### Problem statement
Below are entries. Copy exactly the lines running from the line that holds "O 0.867 0.695 0.671" to the line that holds "## Molecular dynamics", with both ends included.

---

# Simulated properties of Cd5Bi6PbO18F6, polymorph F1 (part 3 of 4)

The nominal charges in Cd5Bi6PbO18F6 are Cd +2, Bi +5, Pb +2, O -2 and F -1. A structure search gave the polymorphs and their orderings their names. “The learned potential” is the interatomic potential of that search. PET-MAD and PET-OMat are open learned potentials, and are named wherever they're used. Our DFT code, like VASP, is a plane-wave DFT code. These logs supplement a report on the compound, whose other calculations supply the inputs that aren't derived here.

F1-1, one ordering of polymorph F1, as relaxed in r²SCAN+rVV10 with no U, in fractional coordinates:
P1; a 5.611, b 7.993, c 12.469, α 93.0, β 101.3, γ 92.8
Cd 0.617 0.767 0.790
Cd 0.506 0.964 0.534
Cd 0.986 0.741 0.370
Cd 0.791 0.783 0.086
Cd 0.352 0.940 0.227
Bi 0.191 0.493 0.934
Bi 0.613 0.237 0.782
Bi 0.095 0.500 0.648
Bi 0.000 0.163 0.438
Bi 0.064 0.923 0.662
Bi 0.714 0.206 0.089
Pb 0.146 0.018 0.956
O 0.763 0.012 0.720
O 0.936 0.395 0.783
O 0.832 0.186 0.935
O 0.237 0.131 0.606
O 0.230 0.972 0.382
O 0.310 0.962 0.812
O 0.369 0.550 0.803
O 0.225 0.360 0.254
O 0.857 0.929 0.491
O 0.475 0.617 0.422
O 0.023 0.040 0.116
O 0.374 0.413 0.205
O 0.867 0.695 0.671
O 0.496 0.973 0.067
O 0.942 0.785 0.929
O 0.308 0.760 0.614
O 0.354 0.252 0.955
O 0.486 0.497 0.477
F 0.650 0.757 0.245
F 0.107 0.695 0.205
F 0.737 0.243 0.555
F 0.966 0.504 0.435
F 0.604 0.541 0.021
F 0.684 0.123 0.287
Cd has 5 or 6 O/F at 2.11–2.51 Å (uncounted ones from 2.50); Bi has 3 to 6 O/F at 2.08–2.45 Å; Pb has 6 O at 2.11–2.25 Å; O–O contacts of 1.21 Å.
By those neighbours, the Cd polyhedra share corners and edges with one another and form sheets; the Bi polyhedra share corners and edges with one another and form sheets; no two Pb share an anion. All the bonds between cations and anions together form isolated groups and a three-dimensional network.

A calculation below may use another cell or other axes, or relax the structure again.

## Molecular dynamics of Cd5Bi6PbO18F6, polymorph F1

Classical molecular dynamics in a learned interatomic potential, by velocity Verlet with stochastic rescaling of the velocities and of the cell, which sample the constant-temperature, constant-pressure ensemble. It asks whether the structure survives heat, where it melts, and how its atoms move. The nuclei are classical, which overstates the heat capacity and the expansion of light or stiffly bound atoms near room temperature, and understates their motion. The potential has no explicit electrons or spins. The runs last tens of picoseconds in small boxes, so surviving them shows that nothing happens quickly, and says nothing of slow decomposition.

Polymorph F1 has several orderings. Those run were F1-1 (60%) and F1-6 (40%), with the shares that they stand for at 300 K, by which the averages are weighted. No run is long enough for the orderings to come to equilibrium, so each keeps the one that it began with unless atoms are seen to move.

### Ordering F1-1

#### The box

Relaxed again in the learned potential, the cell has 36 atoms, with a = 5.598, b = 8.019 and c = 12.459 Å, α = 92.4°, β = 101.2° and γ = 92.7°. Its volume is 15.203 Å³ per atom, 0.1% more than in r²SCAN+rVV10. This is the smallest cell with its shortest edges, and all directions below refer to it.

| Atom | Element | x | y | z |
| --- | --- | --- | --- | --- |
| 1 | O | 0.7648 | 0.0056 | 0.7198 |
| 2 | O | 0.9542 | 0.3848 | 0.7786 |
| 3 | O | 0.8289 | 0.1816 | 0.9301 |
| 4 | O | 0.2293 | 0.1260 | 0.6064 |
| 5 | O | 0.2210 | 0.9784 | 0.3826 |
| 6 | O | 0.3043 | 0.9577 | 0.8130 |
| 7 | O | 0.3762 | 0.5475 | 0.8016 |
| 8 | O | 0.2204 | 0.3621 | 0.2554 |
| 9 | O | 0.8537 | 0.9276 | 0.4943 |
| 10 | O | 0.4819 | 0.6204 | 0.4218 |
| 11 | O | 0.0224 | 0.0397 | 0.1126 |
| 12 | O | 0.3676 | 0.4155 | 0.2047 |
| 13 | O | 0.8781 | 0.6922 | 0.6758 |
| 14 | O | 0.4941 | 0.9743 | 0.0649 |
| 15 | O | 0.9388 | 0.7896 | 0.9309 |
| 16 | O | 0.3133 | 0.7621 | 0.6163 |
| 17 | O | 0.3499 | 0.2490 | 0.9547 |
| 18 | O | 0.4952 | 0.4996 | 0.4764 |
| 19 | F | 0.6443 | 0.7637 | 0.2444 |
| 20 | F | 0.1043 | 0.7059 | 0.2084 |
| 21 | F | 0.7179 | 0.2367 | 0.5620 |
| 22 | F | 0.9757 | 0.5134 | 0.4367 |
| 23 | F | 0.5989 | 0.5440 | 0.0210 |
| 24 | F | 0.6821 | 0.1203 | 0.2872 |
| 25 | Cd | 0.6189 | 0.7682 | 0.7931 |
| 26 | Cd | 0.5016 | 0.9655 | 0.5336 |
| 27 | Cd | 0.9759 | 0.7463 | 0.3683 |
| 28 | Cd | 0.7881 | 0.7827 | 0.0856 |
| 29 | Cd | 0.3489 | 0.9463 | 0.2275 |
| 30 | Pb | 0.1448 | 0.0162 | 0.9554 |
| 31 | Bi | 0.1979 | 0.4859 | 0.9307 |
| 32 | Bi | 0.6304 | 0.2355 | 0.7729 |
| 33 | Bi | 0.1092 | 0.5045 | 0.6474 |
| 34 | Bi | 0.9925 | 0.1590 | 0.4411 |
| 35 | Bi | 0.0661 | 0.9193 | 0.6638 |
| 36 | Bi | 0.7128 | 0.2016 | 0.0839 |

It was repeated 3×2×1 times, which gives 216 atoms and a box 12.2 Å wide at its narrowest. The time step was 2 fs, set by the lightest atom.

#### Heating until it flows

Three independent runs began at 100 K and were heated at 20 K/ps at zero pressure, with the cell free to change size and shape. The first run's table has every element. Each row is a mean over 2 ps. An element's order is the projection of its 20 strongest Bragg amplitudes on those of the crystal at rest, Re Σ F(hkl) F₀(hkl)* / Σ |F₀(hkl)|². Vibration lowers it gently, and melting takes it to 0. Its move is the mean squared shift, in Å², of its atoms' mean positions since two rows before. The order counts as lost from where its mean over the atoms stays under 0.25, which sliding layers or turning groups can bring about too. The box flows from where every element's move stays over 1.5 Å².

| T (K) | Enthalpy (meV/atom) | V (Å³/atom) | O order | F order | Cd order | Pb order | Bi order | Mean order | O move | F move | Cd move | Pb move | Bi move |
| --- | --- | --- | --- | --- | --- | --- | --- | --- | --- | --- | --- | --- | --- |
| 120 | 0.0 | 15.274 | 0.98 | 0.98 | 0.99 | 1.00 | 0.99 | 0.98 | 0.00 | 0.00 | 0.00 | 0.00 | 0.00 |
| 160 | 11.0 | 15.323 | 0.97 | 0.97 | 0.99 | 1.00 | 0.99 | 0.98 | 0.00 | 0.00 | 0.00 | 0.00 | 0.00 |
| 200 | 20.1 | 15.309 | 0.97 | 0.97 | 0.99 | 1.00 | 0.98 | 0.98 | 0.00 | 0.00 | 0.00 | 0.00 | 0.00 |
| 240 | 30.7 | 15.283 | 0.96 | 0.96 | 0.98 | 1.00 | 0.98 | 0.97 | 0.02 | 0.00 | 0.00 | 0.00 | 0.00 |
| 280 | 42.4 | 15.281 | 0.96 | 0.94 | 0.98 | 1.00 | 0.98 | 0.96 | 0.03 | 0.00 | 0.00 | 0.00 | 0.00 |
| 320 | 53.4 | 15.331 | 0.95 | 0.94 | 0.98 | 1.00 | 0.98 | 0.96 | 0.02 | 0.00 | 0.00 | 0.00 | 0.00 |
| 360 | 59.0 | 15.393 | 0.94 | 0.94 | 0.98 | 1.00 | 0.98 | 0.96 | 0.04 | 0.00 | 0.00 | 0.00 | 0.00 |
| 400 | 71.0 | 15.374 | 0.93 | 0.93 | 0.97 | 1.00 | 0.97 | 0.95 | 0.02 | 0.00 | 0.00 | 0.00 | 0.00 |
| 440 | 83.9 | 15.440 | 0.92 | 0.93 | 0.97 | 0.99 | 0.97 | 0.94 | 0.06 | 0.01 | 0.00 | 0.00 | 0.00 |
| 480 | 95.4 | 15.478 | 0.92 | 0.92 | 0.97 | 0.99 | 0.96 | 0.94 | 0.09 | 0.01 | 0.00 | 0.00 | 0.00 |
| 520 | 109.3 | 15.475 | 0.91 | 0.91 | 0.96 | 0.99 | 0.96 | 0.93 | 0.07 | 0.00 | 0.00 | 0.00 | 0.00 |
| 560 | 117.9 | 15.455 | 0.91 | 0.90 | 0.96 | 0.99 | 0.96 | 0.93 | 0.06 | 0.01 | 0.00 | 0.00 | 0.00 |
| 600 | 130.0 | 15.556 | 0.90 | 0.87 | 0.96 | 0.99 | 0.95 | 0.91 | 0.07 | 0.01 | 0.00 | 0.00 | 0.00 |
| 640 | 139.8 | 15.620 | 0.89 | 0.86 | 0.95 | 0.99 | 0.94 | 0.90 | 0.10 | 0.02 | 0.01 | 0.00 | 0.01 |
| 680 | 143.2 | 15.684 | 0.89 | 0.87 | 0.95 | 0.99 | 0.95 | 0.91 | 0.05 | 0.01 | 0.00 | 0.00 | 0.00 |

---

### Solution to this problem
O 0.867 0.695 0.671
O 0.496 0.973 0.067
O 0.942 0.785 0.929
O 0.308 0.760 0.614
O 0.354 0.252 0.955
O 0.486 0.497 0.477
F 0.650 0.757 0.245
F 0.107 0.695 0.205
F 0.737 0.243 0.555
F 0.966 0.504 0.435
F 0.604 0.541 0.021
F 0.684 0.123 0.287
Cd has 5 or 6 O/F at 2.11–2.51 Å (uncounted ones from 2.50); Bi has 3 to 6 O/F at 2.08–2.45 Å; Pb has 6 O at 2.11–2.25 Å; O–O contacts of 1.21 Å.
By those neighbours, the Cd polyhedra share corners and edges with one another and form sheets; the Bi polyhedra share corners and edges with one another and form sheets; no two Pb share an anion. All the bonds between cations and anions together form isolated groups and a three-dimensional network.

A calculation below may use another cell or other axes, or relax the structure again.

## Molecular dynamics of Cd5Bi6PbO18F6, polymorph F1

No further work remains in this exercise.